### DESCRIPTION OF THE TASK
Please give the listing again in its entirety, exactly as written.

### SUPPLIED DATA
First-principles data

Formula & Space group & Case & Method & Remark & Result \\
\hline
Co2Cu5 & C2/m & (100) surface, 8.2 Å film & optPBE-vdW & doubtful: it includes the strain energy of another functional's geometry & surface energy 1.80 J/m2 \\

### ANSWER TO THE EXERCISE
First-principles data

Formula & Space group & Case & Method & Remark & Result \\
\hline
Co2Cu5 & C2/m & (100) surface, 8.2 Å film & optPBE-vdW & doubtful: it includes the strain energy of another functional's geometry & surface energy 1.80 J/m2 \\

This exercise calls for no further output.